Task directions ::
For the entries below, print exactly the lines between the line holding "H 5.232 5.733 0.413" and the line holding "In 5.643 -0.066 4.649", inclusive, and nothing else.

== Task data

Bi -5.004 -1.188 -7.972
Bi -7.596 1.557 -7.975
O -10.408 0.256 -7.478
O -2.163 -7.856 -7.444
O -2.226 -2.442 -7.413
O -1.527 -5.229 -6.981
O -1.631 0.184 -6.932
O -6.21 -5.334 -6.759
O -6.294 0.1 -6.761
O -6.266 -2.643 -6.727
O -0.028 -7.263 -5.855
O -3.865 -6.318 -5.846
O -0.097 -1.891 -5.794
O -8.657 1.794 -5.777
Ta -2.05 -6.863 -5.686
Ta -2.069 -1.409 -5.675
O -3.918 -0.91 -5.722
Ta -10.496 1.309 -5.68
Bi -7.577 -1.536 -5.256
Bi -4.978 -4.192 -5.244
O -2.279 -3.048 -4.66
O -1.572 -5.675 -4.213
O -1.574 -0.229 -4.193
O -6.333 -0.014 -3.988
O -0.041 -3.709 -3.126
O -1.509 0.215 -1.455

O in place of one Ta atom (Bi16Ca8O73Ta15, charge -5), loosely relaxed in r2SCAN:
112
Lattice="0 0 -10.9812 0 -10.8693 -5.4906 -12.5506 2.7173 -5.4906" pbc="T T T"
Ca -12.416 -4.112 -19.25
O -8.665 -7.354 -18.585
O -10.278 -4.817 -18.441
O -11.033 -2.402 -17.898
O -11.167 -8.118 -17.777
O -6.231 -8.132 -17.709
Ta -10.48 -4.129 -16.766
O -8.621 -3.638 -16.653
Ca -12.514 -6.822 -16.554
Bi -7.635 -7.002 -16.358
Bi -4.976 -9.671 -16.167
O -10.386 -5.77 -15.705
O -10.365 -0.34 -15.708
O -2.387 -8.429 -15.65
O -11.073 -2.891 -15.194
O -11.074 2.345 -15.248
O -10.985 -8.392 -15.119
O -6.272 -8.222 -14.987
O -6.271 -5.488 -15.026
O -6.287 -2.778 -14.997
O -3.969 -10.008 -14.052
O -0.269 -9.001 -14.102
O -3.901 -4.527 -13.973
O -8.681 -1.797 -14
Ta -10.529 -1.385 -13.962
Ta -2.087 -9.481 -13.887
O -8.681 -7.189 -13.904
Ta -10.518 -6.784 -13.937
Ta -2.062 -4.082 -13.925
Ca -12.548 -4.049 -13.732
Ca -12.482 1.509 -13.687
Bi -5.046 -6.645 -13.537
Bi -7.574 -3.94 -13.533
Bi -5.005 -1.19 -13.496
Bi -7.636 1.494 -13.413
O -10.444 -5.087 -13.013
O -2.213 -2.438 -12.933
O -10.374 0.244 -12.898
O -2.378 -7.886 -12.842
O -11.072 -2.508 -12.487
O -11.029 -7.925 -12.441
O -1.573 -5.246 -12.434
O -6.291 -8.064 -12.255
O -6.275 -5.333 -12.308
O -6.303 -2.642 -12.294
O -6.286 0.045 -12.245
O -0.037 -1.852 -11.465
O -0.027 -7.226 -11.405
O -8.652 -3.636 -11.308
O -3.872 -0.953 -11.275
Ta -2.082 -6.807 -11.178
O -3.894 -6.309 -11.181
Ta -10.486 -4.145 -11.187
Ta -2.018 -1.369 -11.182
Ta -10.534 1.388 -11.221
O -8.636 1.704 -11.151
Ca -0.009 -4.136 -10.974
Ca -12.537 -1.443 -10.98
Bi -5.047 -9.659 -10.764
Bi -4.98 -4.152 -10.808
Bi -7.59 -1.52 -10.758
Bi -7.649 -6.866 -10.734
Ca -12.323 -6.849 -10.749
O -10.282 -5.749 -10.375
O -2.18 -3.009 -10.18
O -10.483 -0.351 -10.182
O -2.189 -8.427 -10.141
O -1.542 -5.632 -9.69
O -6.231 -5.424 -9.657
O -10.998 -2.94 -9.71
O -1.571 -0.229 -9.689
O -6.361 -8.247 -9.524
O -6.293 -2.769 -9.546
O -6.325 -0.086 -9.51
O -0.021 -9.084 -8.683
O -0.031 -3.572 -8.637
O -3.877 -9.935 -8.483
O -7.91 -6.459 -8.469
O -3.889 -4.473 -8.538
O -8.678 -1.764 -8.501
Ta -10.509 -1.322 -8.463
Ta -2.035 -9.508 -8.424
Ta -2.054 -4.054 -8.433
Ca -12.542 1.371 -8.268
Bi -5.165 -6.632 -8.087
Bi -7.718 -4.014 -7.96
Bi -5.061 -1.244 -8.021
Bi -7.586 1.553 -7.998
O -10.401 0.332 -7.502
O -2.169 -7.856 -7.428
O -2.237 -2.425 -7.41
O -1.548 -5.22 -6.963
O -1.624 0.192 -6.92
O -6.301 0.087 -6.781
O -6.311 -5.333 -6.738
O -6.31 -2.64 -6.749
O -0.036 -7.249 -5.846
O -3.886 -6.302 -5.796
O -0.092 -1.876 -5.803
O -8.661 1.801 -5.773
Ta -2.085 -6.845 -5.684
Ta -2.081 -1.405 -5.678
O -3.919 -0.933 -5.716
Ta -10.504 1.336 -5.681
Bi -5.008 -4.211 -5.271
Bi -7.579 -1.524 -5.266
O -2.267 -3.043 -4.666

F 5.752 8.916 17.145
As 0.702 7.948 17.433
As 6.982 7.636 17.472
H 8.389 0.305 17.742
As 1.963 0.588 17.718
As 4.559 3.495 17.708
As 7.282 1.344 17.794
As 10.611 9.418 17.874
As 3.594 10.489 17.892
As 9.971 4.508 18.253
H 1.114 7.731 18.876
Al 3.03 3.98 19.402
O 9.663 -0.216 19.719
O 1.426 4.688 19.741
O 6.91 5.906 19.846
O 0.033 1.984 19.909
Al -0.148 3.778 19.864
Al 6.966 7.865 19.927
Al 8.664 5.715 20.008
Al 1.6 1.069 20.072
O 6.926 9.666 20.08
Al 7.481 1.768 20.224
O 4.596 0.375 20.371
O 8.791 7.505 20.423
Al 10.433 1.086 20.487
O 9.154 2.361 20.529
O 2.784 2.467 20.458
O 3.844 5.182 20.53
Al 8.383 10.677 20.457
O 6.099 2.809 20.727
Al 5.715 10.885 20.737
Al 4.493 1.993 20.785
Al 5.491 5.773 20.877
O 7.216 0.177 21
Al 2.152 5.859 21.029
O 5.469 7.555 21.05
O 1.175 -0.092 21.278
O 2.662 7.534 21.4
O 11.182 3.868 21.598
O 8.772 4.978 21.635
O 0.404 6.411 21.592
Al 9.877 8.261 21.677
O -0.277 8.918 21.834
O 9.142 9.886 21.85
Al 9.357 3.336 22.037
Al 4.162 8.343 22.018
O 4.791 10.05 22.05
O 10.538 0.785 22.268
O 6.248 5.162 22.408
Al 1.11 7.876 22.379
Al 0.683 10.427 22.368
O 4.371 2.721 22.487
Al 6.176 3.36 22.474
O 2.012 4.81 22.51
Al 0.2 5.018 22.637
O 7.804 2.585 22.653
Al 2.746 3.305 22.929
Al 7.941 5.92 22.946
O 9.32 7.178 23
O 1.975 9.421 23.018
Al 9.747 10.873 23.198
Al 11.439 1.878 23.352
O 1.269 2.473 23.361
Al 4.811 11.002 23.613
O 5.901 0.785 23.72
O 10.121 3.028 23.693
O 4.132 7.732 23.717
O 11.423 10.744 23.801
O 8.497 0.05 24.005
Al 7.491 1.501 24.017
O 1.253 7.331 24.081
O 3.557 0.537 24.151
O 7.114 7.104 24.214
O 6.108 3.175 24.315
O -0.383 5.194 24.327
O 8.317 4.873 24.409
O 6.165 10.061 24.397
Al 4.663 1.949 24.484
O 9.082 9.466 24.511
Al 8.834 7.744 24.629
Al 2.606 8.589 24.568
O 3.265 3.327 24.689
Al 5.424 7.205 24.793
Al 9.974 4.323 24.927
O 3.793 9.981 24.86
O -0.022 1.387 25.02
Al 7.756 10.479 24.982
Al 6.694 4.623 25.142
Al 1.512 2.372 25.277
O 5.146 5.505 25.296
Al 0.825 6.134 25.323
Al -0.131 -0.304 25.399
Al 3.039 -0.296 25.699
O 7.906 1.669 25.815
Al 3.637 4.65 25.871
O 2.475 5.9 25.945
O 1.369 10.734 25.921
O 9.592 6.978 25.958
Al 5.358 9.864 26.015
O 2.478 1.297 26.321
O 4.967 1.965 26.291
O 0.975 3.666 26.287
O 5.358 8.106 26.324
O 2.261 8.437 26.324
O 10.321 0.034 26.485
O 9.869 3.463 26.465
Al 9.541 1.67 26.613
O 7.152 10.262 26.614
Al 6.579 2.315 26.807
O 6.828 4.08 26.782
O 0.306 6.732 26.907
O 4.439 11.113 26.898
Al 10.588 7.561 27.263
O 11.161 9.258 27.265
Al 1.155 9.553 27.343
O 3.536 3.859 27.486
Al 2.152 6.98 27.493
Al 3.517 2.038 27.578
Al 1.114 3.658 28.019
Al 10.649 10.829 28.004
Al 5.223 7.619 28.057
O 3.854 6.52 28.245
Al 9.709 3.703 28.33
Al 7.726 10.009 28.28
O 9.4 1.925 28.383
Al 6.772 4.847 28.373
O 6.608 6.583 28.427
O 8.449 8.452 28.361
O 0.495 11.135 28.363
O 6.924 2.013 28.467
O 1.878 2.136 28.652
O 11.366 4.101 28.716
O 1.692 5.308 28.713
O 1.786 8.446 28.664
O 9.077 11.109 28.745
Al 4.773 11.212 28.67
O 8.481 4.913 28.773
O 10.362 6.754 28.85
O 4.717 9.155 28.794
O 4.48 1.334 28.927
Al 3.638 4.897 29.01
O 6.571 11.155 29.031
Al 8.461 6.854 29.111
Al 8.024 0.794 29.241
O 5.446 4.098 29.247
O 2.994 11.038 29.2
Al 1.568 0.455 29.368
Al -0.075 5.732 29.378
Al 3.07 9.273 29.595
Al 5.689 2.354 29.739
H 9.504 9.428 30.48

A periodic cell (Al58As56FGa24H4In24O81, charge +2, net moment 1 μB), relaxed in r2SCAN:
248
Lattice="11.849 0 0 0 11.7451 0 -0.5169 -0.4714 31.2563" pbc="T T T"
As 0.907 0.729 0.236
As 7.975 2.064 0.237
As 4.147 4.688 0.199
As 10.636 4.818 0.33
As 0.651 6.491 0.3
As 8.143 7.741 0.253
H 5.232 5.733 0.413
As 9.611 9.706 0.63
As 4 9.949 0.699
In 11.78 2.782 1.542
In 5.738 2.954 1.649
Ga 8.537 0.011 1.733
In 5.972 8.624 1.705
Ga 2.533 5.701 1.778
Ga 9.046 5.916 1.835
In 11.709 8.542 1.786
Ga 2.585 11.664 1.759
As 4.129 1.394 3.066
As 10.076 1.411 3.087
As 7.39 4.436 3.066
As 4.082 7.224 3.068
As 1.371 10.099 3.235
As 1.394 4.147 3.265
As 7.314 10.216 3.268
As 10.149 7.304 3.474
In 5.643 -0.066 4.649
Ga 8.678 2.855 4.551
In 5.701 5.77 4.59
Ga 2.785 8.674 4.648
In 11.583 11.63 4.611
Ga 2.837 2.802 4.675
In 11.701 5.662 4.752
Ga 8.697 8.77 4.771
As 7.31 1.396 6.05
As 1.41 1.315 6.065
As 10.001 4.249 6.126
As 4.167 4.287 6.115
As 1.437 7.213 6.127
As 7.27 7.248 6.097
As 4.09 10.175 6.114
As 10.062 10.211 6.186
In 11.652 2.778 7.54
Ga 8.652 -0.065 7.555
In 5.745 2.82 7.594
Ga 2.779 5.746 7.56
Ga 8.637 5.763 7.556
In 5.692 8.71 7.577
In 11.658 8.676 7.596
Ga 2.723 11.622 7.59
As 4.108 1.357 9.039
As 10.033 1.351 9.017
As 1.379 4.294 8.986
As 4.112 7.208 9.02
As 9.999 7.226 9.032
As 7.289 10.202 9.005
As 7.3 4.315 9.067
As 1.377 10.159 9.074
In 5.711 -0.11 10.513
In 11.588 -0.124 10.512
Ga 8.695 2.825 10.466
Ga 2.74 2.859 10.464
In 11.585 5.704 10.463
In 5.67 5.768 10.531
Ga 2.744 8.643 10.477
Ga 8.613 8.72 10.476
As 1.334 1.43 11.897
As 7.325 1.393 11.946
As 1.343 7.17 11.909
As 4.143 10.082 11.918
As 10.031 4.231 11.978
As 4.071 4.299 12.012
As 7.254 7.254 11.977
As 9.952 10.183 11.969
Ga 2.734 -0.118 13.175
Ga 8.601 5.706 13.345
In 11.529 8.595 13.311
In 5.775 2.876 13.43
Ga 8.653 -0.031 13.466
In -0.215 2.814 13.517
Ga 2.636 5.737 13.457
In 5.687 8.684 13.54
As 1.211 10.299 14.535
As 4.116 1.272 14.645
As 9.984 7.082 14.787
As 3.945 7.231 14.944
As 7.347 10.207 14.948
As 7.284 4.382 14.972
As 10.027 1.4 15.051
As 1.333 4.275 15.067
Ga 2.479 8.896 16.039
Ga 2.844 2.64 16.221
In 5.677 -0.03 16.32
Ga 8.857 8.679 16.269
In 11.536 11.422 16.364
Ga 8.675 2.966 16.484
In 5.494 5.697 16.454
In 11.438 5.707 16.488
As 6.862 7.713 17.412
As 0.626 7.953 17.416
As 3.501 10.672 17.441
As 1.851 0.705 17.61
H 8.432 0.331 17.722
As 4.534 3.564 17.679
As 7.339 1.379 17.808
As 10.595 9.491 17.877
As 9.923 4.457 18.245
H 1.134 7.811 18.834
Al 3.03 3.957 19.439
F 4.83 9.373 19.541
O 9.623 -0.281 19.764
O 1.399 4.636 19.779
Al 6.214 8.07 19.758
O 0.03 1.917 19.929
Al -0.177 3.718 19.871
Al 8.639 5.89 19.973
O 6.853 6.234 19.969
Al 1.613 1.018 20.055
O 9.448 7.374 20.243
O 4.564 0.274 20.267
Al 7.464 1.664 20.278
O 7.059 9.498 20.29
O 2.804 2.401 20.419
Al 10.42 1.015 20.514
O 9.143 2.285 20.54
O 3.815 5.13 20.588
Al 8.395 10.575 20.575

====

The answer ::
H 5.232 5.733 0.413
As 9.611 9.706 0.63
As 4 9.949 0.699
In 11.78 2.782 1.542
In 5.738 2.954 1.649
Ga 8.537 0.011 1.733
In 5.972 8.624 1.705
Ga 2.533 5.701 1.778
Ga 9.046 5.916 1.835
In 11.709 8.542 1.786
Ga 2.585 11.664 1.759
As 4.129 1.394 3.066
As 10.076 1.411 3.087
As 7.39 4.436 3.066
As 4.082 7.224 3.068
As 1.371 10.099 3.235
As 1.394 4.147 3.265
As 7.314 10.216 3.268
As 10.149 7.304 3.474
In 5.643 -0.066 4.649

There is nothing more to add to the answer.